● **Your instructions**: What is needed is an exact retyping of the records below, from the first line through the line that contains "functional: r2SCAN+rVV10".
┌─ Input for this task
First-principles data

tetragonal Al3Ru4Ti in I4/mmm, (100) face, Al3Ru4Ti termination above Al3Ru4Ti
functional: r2SCAN
surface energy per unit area: 2.5 J/m^2

orthorhombic As2PtRb2 in Cmcm, (010) face, Rb termination above 2 As
functional: r2SCAN+rVV10
remark: The ionisation energy lies outside the usual range, so it may be wrong
surface energy per unit area: 0.3 J/m^2

CaMg2F6 in C2/m, (20-1) surface, ending in F over Mg
functional: r2SCAN
surface energy per unit area: 0.6 J/m^2

orthorhombic AlAu2 in Pnma, (210) face, Au4Al2 termination above AlAu2
functional: r2SCAN
surface energy per unit area: 0.8 J/m^2

trigonal As3MnS6Tl in P31c, (10-10) face, half a plane of S termination above S, As, Tl, As, S, 2 S, As, S, 2 Mn, S, As, 2 S, S, As, Tl, As, S, 2 S and S
functional: r2SCAN
surface energy per unit area: 0.1 J/m^2

BaMg2Si2O7 in C2/c, (001) surface, ending in MgO over O
functional: r2SCAN
surface energy per unit area: 1.3 J/m^2

tetragonal CaCu2Si2 in I4/mmm, (101) face, half a plane of Ca termination above Cu
functional: r2SCAN
surface energy per unit area: 1.3 J/m^2

HoCrB4 in Pbam, (100) surface, ending in B (out of HoCrB2) over B, HoCrB (out of HoCrB2) and B
functional: r2SCAN
surface energy per unit area: 3.2 J/m^2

r2SCAN+rVV10 predicts that rhombohedral GaSn₂Bi [R3m, no. 160] has a calculated bandgap of 0.00 eV.
r2SCAN gives orthorhombic Mg₃CdS₄ [Pmn2₁, no. 31] (temperature: 300, grain: 20) a c-axis κ_lat at 300 K from first-principles Boltzmann transport (r²SCAN) of 9.44 W/(m K).
As measured, BiIrS (P213) has a density of 12.41 g/cm³ (pyrite type, 298 K, ordered, X-ray density). r2SCAN gives cubic BiIrS [P2₁3, no. 198] a calculated density of 12.16 g/cc, an energy relative to the most stable decomposition products of -31 meV atom⁻¹ and a crystal binding energy relative to isolated atoms of 4.46 eV per atom.
HSE06 predicts that NaDyO2 [I41/amd] (remark: 4f levels left out) has a calculated bandgap of 5.74 eV.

DFT results

RuO4 adsorbed on bare AlN(10-10), coverage 1.08 per nm², intact by r2SCAN+rVV10 (remark: partly dissociated, with a bond stretched by over 18%; the gap nearly closes, so it's sensitive to the cell and method) → shortest Ru-N bond length between adsorbate and surface 1.94 angstrom, shortest O-Al bond length between adsorbate and surface 1.79 angstrom, shortest O-N bond length between adsorbate and surface 1.50 angstrom, largest change in Ru-O bond length on adsorption 0.359 angstrom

Calculated properties

OFR2 predicts that Fe$_2$Si (diiron silicide) (space group P$\bar{3}$m1, no. 164) (uniaxial strain ε = +0.8% along [0001]) has a total magnetic moment per atom of 0.7 μB per atom. GGA-PBEsol gives the Ta-Mn-Ni-Rh compound TaMnNi$_5$Rh (space group Pmmm, no. 47) (uniaxial strain ε = +0.8% along [010]) a total magnetic moment per atom of 0.5 μB per atom. HSE gives hafnium cobalt selenide (Hf$_4$CoSe$_8$) (space group C2/m, no. 12) a total magnetic moment per atom of 0.2 μB per atom. HSE12 predicts that the Ru-Co-Ag compound Ru$_2$Co$_3$Ag$_3$ (space group Pmm2, no. 25) has a total magnetic moment per atom of 1.3 μB per atom. GGA-PBEsol gives As$_2$La$_2$MnS$_2$Zn (space group P$\bar{4}$m2, no. 115) (ε$_{biax}$ = +1% in the (100) plane, all other strains zero) a total magnetic moment per atom of 0.0 μB per atom. MVS predicts that the Mn-Pd-Al compound Mn$_4$PdAl$_5$ (space group P4/mmm, no. 123) has a total magnetic moment per atom of 1.2 μB per atom. LDA predicts that the Fe-Ni compound Fe$_2$Ni (space group P$\bar{3}$m1, no. 164) (ε$_{biax}$ = -3% in the (11$\bar{2}$0) plane, all other strains zero) has a total magnetic moment per atom of 1.4 μB per atom. r²SCAN gives the Ti-W-Mo-Co compound TiW$_2$Mo$_3$Co$_7$ (space group R3m, no. 160) a total magnetic moment per atom of 0.8 μB per atom. MN15-L gives the Nb-Fe-Ir compound Nb$_2$FeIr (space group P4/mmm, no. 123) (remark: doubtful) a total magnetic moment per atom of 0.5 μB per atom. WC predicts that lithium iridium oxide (Li$_5$IrO$_4$) (space group C2/m, no. 12) has a total magnetic moment per atom of 0.2 μB per atom. LDA gives Mn2GeCl6 (space group C2/m) (spins parallel) a total magnetic moment per atom of 1.1 μB per atom. r²SCAN predicts that the Nb-W-Co-Cu compound Nb$_4$W$_2$CoCu (space group R$\bar{3}$m, no. 166) has a total magnetic moment per atom of 0.2 μB per atom.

| compound | symmetry | case | functional | remark | result |
|---|---|---|---|---|---|
| Rb4CuSi2O7 | P-1 | neutral Rb interstitial, 28-atom cell | DFT (PBEsol) | - | cell spin magnetic moment 1 Bohr magnetons; highest spin moment of any atom 0.544 Bohr magnetons |
| C3 Hf1 Si2 | P3m1, trigonal | aluminum at the silicon position (Al_Si) (site 4 of 4), Al doping level: 6.25% | DFT-LDA | doubtful: the moment doesn't fit the electron count, so bands are partly filled on this k-mesh | cell spin magnetic moment 0.683 Bohr magnetons; highest spin moment of any atom 0.045 Bohr magnetons |
| B-type gadolinium(III) oxide | - | scandium at the gadolinium position (Sc_Gd) (site 1 of 3), Sc doping level: 16.7% | TASK | - | cell spin magnetic moment 35 Bohr magnetons; highest spin moment of any atom 6.744 Bohr magnetons |
| Al2 Ga4 N5 P1 | R3, rhombohedral | carbon at the nitrogen position (C_N) (site 3 of 3), substitution level 1/10 | r2SCAN meta-GGA | doubtful: the moment doesn't fit the electron count, so bands are partly filled on this k-mesh | cell spin magnetic moment 0.747 Bohr magnetons; highest spin moment of any atom 0.171 Bohr magnetons |
| As1 In1 S4 | I-4, tetragonal | cadmium at the indium position (Cd_In), substitution level 1/5 | r2SCAN meta-GGA | doubtful: the moment doesn't fit the electron count, so bands are partly filled on this k-mesh | cell spin magnetic moment 0.702 Bohr magnetons; highest spin moment of any atom 0.062 Bohr magnetons |
| In6PAs5 | R3 | neutral As-on-In antisite (site 4 of 4), 48-atom cell | DFT (PBEsol) | doubtful | cell spin magnetic moment 0.244 Bohr magnetons; highest spin moment of any atom 0.025 Bohr magnetons |
| strontium aluminum niobate | Fm-3m, cubic | molybdenum at the aluminum position (Mo_Al), substitution level 1/4 | r2SCAN+D3(BJ)-ATM | - | cell spin magnetic moment 3 Bohr magnetons; highest spin moment of any atom 1.504 Bohr magnetons |
| Al3 Ga5 S4 Se4 | P3m1, trigonal | antimony at the sulfur position (Sb_S) (site 1 of 4), substitution level 1/12 | r2SCAN+rVV10 | doubtful | cell spin magnetic moment 0.125 Bohr magnetons; highest spin moment of any atom 0.029 Bohr magnetons |
| MgCu2SiS4 | Pmn21 | Ta substituting for Cu, 1 in 8 | DFT-LDA | - | cell spin magnetic moment 1.921 Bohr magnetons; highest spin moment of any atom 0.778 Bohr magnetons |
| Bi2 Mg1 Te4 | - | tin at the bismuth position (Sn_Bi) in a sheet, substitution level 1/8 | r2SCAN+rVV10 | doubtful: the moment doesn't fit the electron count, so bands are partly filled on this k-mesh | cell spin magnetic moment 0.552 Bohr magnetons; highest spin moment of any atom 0.080 Bohr magnetons |
| Fe2 K2 O5 Rb4 | Cm, monoclinic | neutral oxygen vacancy (V_O) (site 2 of 3), simulation box of 26 atoms | SOGGA | - | cell spin magnetic moment 1.999 Bohr magnetons; highest spin moment of any atom 3.244 Bohr magnetons |
| triclinic CuWO4 | P-1 | Te substituting for Cu, 1 in 4 | r2SCAN meta-GGA | not the ground state | cell spin magnetic moment 1 Bohr magnetons; highest spin moment of any atom 0.383 Bohr magnetons |
| Fe1 Nb2 Pt1 Sn2 | Fdd2, orthorhombic | thallium at the tin position (Tl_Sn), substitution level 1/8 | TASK | doubtful | cell spin magnetic moment 1 Bohr magnetons |
| Cr1 La1 O8 P2 | P-3, trigonal | neutral chromium-on-phosphorus antisite (Cr_P), simulation box of 36 atoms | optB88-vdW | - | cell spin magnetic moment 10 Bohr magnetons; highest spin moment of any atom 2.707 Bohr magnetons |
| Ag1 Cl6 Cr1 Rb2 | R-3, rhombohedral | bromine at the chlorine position (Br_Cl), substitution level 1/18 | r2SCAN+rVV10 | - | cell spin magnetic moment 9 Bohr magnetons; highest spin moment of any atom 2.858 Bohr magnetons |
| trigonal elemental selenium | P3121, trigonal | substitutional molybdenum atom (Mo_Se), Mo doping level: 5.56% | r2SCAN meta-GGA | - | cell spin magnetic moment 2.023 Bohr magnetons; highest spin moment of any atom 1.673 Bohr magnetons |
zinc oxide, oxygen vacancy defect, charge +1, spin 1/2, about C3v symmetry, nucleus: Zn with 3 O at 1.92 Å, 3.41 Å from the atom with the most spin / DD-PBE0 on HSE06 geometries (remark: this charge is never the stable one; the isotropic part lacks core polarization) / isotropic hyperfine coupling constant of ⁶⁷Zn 38.8 MHz / ⁶⁷Zn dipolar hyperfine coupling T (A∥ = a_iso + 2T) 4.71 MHz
└─
● **Answer section**:
First-principles data

tetragonal Al3Ru4Ti in I4/mmm, (100) face, Al3Ru4Ti termination above Al3Ru4Ti
functional: r2SCAN
surface energy per unit area: 2.5 J/m^2

orthorhombic As2PtRb2 in Cmcm, (010) face, Rb termination above 2 As
functional: r2SCAN+rVV10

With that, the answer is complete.